WHAT IS REQUIRED
The answer must consist of every line below that contains the word "film".

======== SUPPLIED RECORDS

Calculated properties

We ran LAK on r²SCAN geometries on an H atom (neighbours In at 1.82 Å (which has 5 O), In at 2.16 Å (4 O); nearest O at 2.61 and 2.81 Å) at an O vacancy holding one H (charge -1; as H on metal; the missing O was bonded to 2 In and 1 Ga; nearest metals In at 1.9 Å, In at 2.5 Å, Ga at 3.1 Å, Ga at 3.7 Å and Ga at 3.8 Å) in am-InGaZnO4 (remark: such values missed their lab check, which had only other elements; a learned potential made the glass; it may ionize in a larger cell; metals trap two of the electrons, and in HSE06 such forms are almost never as stable as charge +1) and found that its C_Q (e²qQ/h) of ²H is 0.062 MHz and its quadrupolar asymmetry parameter η_Q is 0.14.
When the reaction O-SiH2(NEt2)* + NH2 → O-SiH2(NEtCHMe)* + NH3 (hydrogen abstraction by a radical; following O-H* + SiH2(NEt2)2 → O-SiH2(NEt2)* + HNEt2; the grafted Si is bonded to one O of the surface) on α-cristobalite SiO2(101) with a single-silanol density of 4.9 nm⁻² (lateral cell size 1.63 nm²) is calculated with HSE06-D3(BJ)//r²SCAN+rVV10, the calculated initial band gap E_g of the thin slab with its surface states is 6.03 eV, the vacuum-referenced highest occupied level of the unreacted slab is -6.90 eV, the lowest unoccupied eigenvalue of the slab prior to the step (E_vac = 0) is -0.88 eV, the calculated thin-slab E_g at the TS including surface states is 2.97 eV, the calculated post-reaction bandgap of the thin slab with surface states included and any volatile product desorbed is 3.09 eV and the vacuum-aligned highest occupied eigenvalue of the slab in the final state without any gas-phase product is -4.29 eV.
We ran RPBE//rev-vdW-DF2 on the reaction Pt(cod)* → Pt* + cod* on Si-terminated PtSi(011) (axes b < a < c) (cod: 1,5-cyclooctadiene) (remark: this method puts whole depositions too far uphill) and found that its ΔE of reaction with adsorbates at infinite separation is 0.49 eV.
We ran r²SCAN+rVV10 on polar orthorhombic (Pca21) ZrO2 ((111) film at +3% biaxial strain, uniform polarization reversal with the polar and spacer layers swapping roles) (remark: another path to the same state is lower) and found that its volume per cation site (TS) is 36.76 Å³ and its calculated band gap E_g (at the transition state) is 4.93 eV.
We ran CCSD(T)//PBE0-D3(BJ) on the gas-phase reaction SiMe2(NMe2)2 + H2O → SiMe2(NMe2)(OH) + HNMe2 (remark: not checked against measurements; the barrier from the reactants' complex may be much higher) and found that its apparent enthalpy barrier of the single step at 298 K, relative to infinitely separated reactants is 86.0 kJ/mol.
When the etch step *Cu + *Br → CuBr(g) (the Cu is an adatom, and takes Br from the terrace) on Cu(111) with 1.1×10¹⁴ cm⁻² Br adsorbed on the terrace (A = 0.88 nm² per surface cell) is calculated with transition-state theory on rev-vdW-DF2//r²SCAN+rVV10 (remark: not checked against measurements; the products lie above the transition state), the log10 of the rate constant of the barrier-crossing step at 25 °C, with k in s⁻¹ is 10.7, the log10 of the rate constant of the barrier-crossing step at 250 °C, with k in s⁻¹ is 11.4 and the log10 of the rate constant of the barrier-crossing step at 600 °C, with k in s⁻¹ is 11.8.
When the reaction Al(CH3)2* → Al(CH3)* + CH3* on Ru(10-15) is calculated with r²SCAN+rVV10//rev-vdW-DF2 (remark: the same calculation in rev-vdW-DF2 missed its lab check), the activation energy (E_a) relative to the adsorbed reactant state is 0.04 eV.
We ran rev-vdW-DF2 on CH3CHNCH3 adsorbed on Al/Rh-terminated RhAl(110) (remark: this method missed its lab check) and found that its adsorption energy ΔE_ads (exothermic negative) is -1.16 eV and its formation energy taking CH4(g), NH3(g) and H2(g) as reference states is 2.30 eV.
We ran HSE06 + Boltzmann transport with a constant relaxation time on Al5Mo (P6_322) (r2SCAN-relaxed structure) (remark: the same calculation in r2SCAN missed its lab check on Hall coefficients for a constant mean free path; a component's sign depends on the scattering that is assumed) and found that its weak-field ordinary Hall coefficient at 295 K with the magnetic field along the a axis is -3.75 ×10⁻¹⁰ m³/C, its ordinary weak-field Hall coefficient at 295 K with the field along the c axis (negative for electron-like carriers) is -1.68 ×10⁻¹⁰ m³/C and its ordinary ⟨R_H⟩ (295 K, B → 0, orientation average) is -3.06 ×10⁻¹⁰ m³/C.
When the perovskite modification of BaTiO3 (monodomain R3m phase under 0% (001) epitaxial strain, pseudocubic axes chosen so that a ≤ b, 0 K, lattice vectors fixed) is calculated with DFT (LDA) (remark: the same calculation in r2SCAN+rVV10 missed its lab check; seems to include a switch that may be irreversible; the cell is polar, so this may be a frozen ferroelectric's response; r2SCAN+rVV10 missed a lab check of how strain shifts anatase's soft mode), the out-of-plane ΔP at 1 MV/cm (softer polarity) is 40.14 μC/cm² and the out-of-plane energy storage density at 1 MV/cm (softer polarity) is 2.61 J/cm³.
We ran a collision-limit estimate on CCSD(T)//PBE0-D3(BJ) on the gas-phase reaction ZrCl3(NH2) → ZrCl3 + NH2 (remark: not checked against measurements) and found that its upper bound on log10(k∞/s⁻¹) at 200 °C is -28.5, its upper bound on log10(k∞/s⁻¹) at 300 °C is -20.6 and its upper bound on log10(k∞/s⁻¹) at 400 °C is -15.0.
We ran RPBE on r²SCAN geometries on 1/2[1-10](110) slip in ZrN (Fm-3m) (2% in-plane biaxial tension (strain)) (remark: not checked against measurements) and found that its unstable stacking energy, atoms relaxed only perpendicular to the fault plane is 1119 mJ/m².
We ran PBE0-D3(BJ)//ωB97X-D3(BJ) on the ReO3 + F channel of gas-phase ReO3F dissociation (remark: not checked against measurements) and found that its ΔE_diss(0 K) is 5.38 eV.
When wurtzite Al0.67Sc0.33N containing 16.7 at.% gallium relative to total cations ((0001) epitaxial film, +1% biaxial strain, alloy modeled by one Al24Sc16Ga8N48 SQS) is calculated with DFT-PBEsol (remark: not checked against measurements), the ε_11^S (static, ⊥ c) is 10.46 and the static dielectric constant along c at fixed strain is 14.95.
We ran RPBE//r²SCAN+rVV10 on the reaction BuSH → SBu* + H* (by S-H scission, on the surface's metal atoms; BuSH = butanethiol) on pristine (100) surface of TiN (slab cell with a surface area of 1.16 nm²) (remark: r2SCAN+rVV10 missed its lab check on barriers; a structure isn't fully relaxed) and found that its ΔE‡ (from the adsorbed state) is 0.84 eV and its transition-state energy referenced to the reactants at infinite separation is 1.02 eV.
We ran r²SCAN with HSE06 band edges on substitutional titanium on the lithium site (TiLi) in LiNbO3-type TaLiO3 (remark: this method missed its lab check) and found that its maximum stable charge state, q_max is 3 e and its q_min (lowest stable charge state) is -1 e.
We ran a collision-limit estimate on r²SCAN-D4//PBE0-D3(BJ) with Lindemann falloff on the gas-phase reaction Ni(tmeda)Cl2 → Ni(tmeda)Cl + Cl (tmeda: tetramethylethylenediamine) (remark: not checked against measurements) and found that its log₁₀ k_ub (s⁻¹), upper bound at T = 300 °C and p(N2) = 100 Pa is -16.6.
We ran r²SCAN+rVV10 on the reaction H2O(g) → OH* + H* (dissociative adsorption) at neighbouring atoms of two dimers in one row (bare Si and bare Si) on adsorbate-free Si(001)-(2×1) (lateral cell area of 2.36 nm²) (remark: not checked against measurements; the path was followed in a higher electronic state) and found that its energy of reaction, from isolated reactants to product is -2.62 eV.
We ran r²SCAN molecular dynamics on a recoiling Si atom in Si3N4 (β-Si3N4 structure, bonded to 4 N, 182-atom cell at 0 K, kicked along [0.23 0.03 -0.26 1], 60° from pointing at a bonded neighbour, on a line that passes 1.2 Å from the N atom 3.4 Å ahead) and found that its greatest distance of the primary recoil atom from its original site for an initial kinetic energy of 32.6 eV is 3.28 Å and its greatest distance of the primary recoil atom from its original site for an initial kinetic energy of 35.7 eV is 4.00 Å.
When cyclo[CCHCHCHCHCH] adsorbed on Mo(321) precovered with 7.2 C per nm² (lateral cell area: 1.11 nm²) is calculated with optB88-vdW//rev-vdW-DF2 (remark: the same calculation in rev-vdW-DF2 missed its lab check on clean surfaces; the surface itself rearranges; the layer rearranges into a higher form than its reference, and a lower one may exist), the E_f (vs. CH4(g), H2(g)) is 5.10 eV and the ΔE_ads relative to the clean surface (positive = weaker adsorption) is 0.46 eV.
We ran ωB97M-V//ωB97X-D3(BJ) on gas-phase bond cleavage in GeCl2(OH)2⁻ yielding GeCl(OH)2 + Cl⁻ (remark: not checked against measurements) and found that its D(0 K) is 1.75 eV.
When one Cl2 molecule in C96H54 model of a-C:H at 36 at% H is calculated with r²SCAN on r²SCAN+rVV10 geometries (remark: not checked against measurements; the glass is a bond-switching model; for the intact gas, which may also react with the glass), the dissolution energy at the most favourable site (referenced to the free gas, negative for binding, 5-cell median) is 2.14 eV.
We ran unimolecular rate theory on ωB97M(2)//PBE0-D3(BJ) on gaseous BH2F (10 Pa diluted in 100 Pa N2) (remark: the same calculation in ωB97M-V missed its lab check on main-group rates) and found that its log10(k_tot/s⁻¹) for one-step unimolecular decomposition at 100 °C is -45.9, its log10(k_tot/s⁻¹) for one-step unimolecular decomposition at 200 °C is -33.8, its log10(k_tot/s⁻¹) for one-step unimolecular decomposition at 300 °C is -25.9 and its log10(k_tot/s⁻¹) for one-step unimolecular decomposition at 400 °C is -20.4.
When the gas-phase reaction Ru(EtCp)Me(CO)2 → Ru(EtCp)Me(CO) + CO is calculated with a collision-limit estimate on r²SCAN-D4//PBE0-D3(BJ) (remark: not checked against measurements), the upper bound on log10(k∞/s⁻¹) at 200 °C is -6.9, the upper bound on log10(k∞/s⁻¹) at 300 °C is -2.5 and the upper bound on log10(k∞/s⁻¹) at 400 °C is 0.6.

================

WRITTEN REPLY
We ran r²SCAN+rVV10 on polar orthorhombic (Pca21) ZrO2 ((111) film at +3% biaxial strain, uniform polarization reversal with the polar and spacer layers swapping roles) (remark: another path to the same state is lower) and found that its volume per cation site (TS) is 36.76 Å³ and its calculated band gap E_g (at the transition state) is 4.93 eV.
When wurtzite Al0.67Sc0.33N containing 16.7 at.% gallium relative to total cations ((0001) epitaxial film, +1% biaxial strain, alloy modeled by one Al24Sc16Ga8N48 SQS) is calculated with DFT-PBEsol (remark: not checked against measurements), the ε_11^S (static, ⊥ c) is 10.46 and the static dielectric constant along c at fixed strain is 14.95.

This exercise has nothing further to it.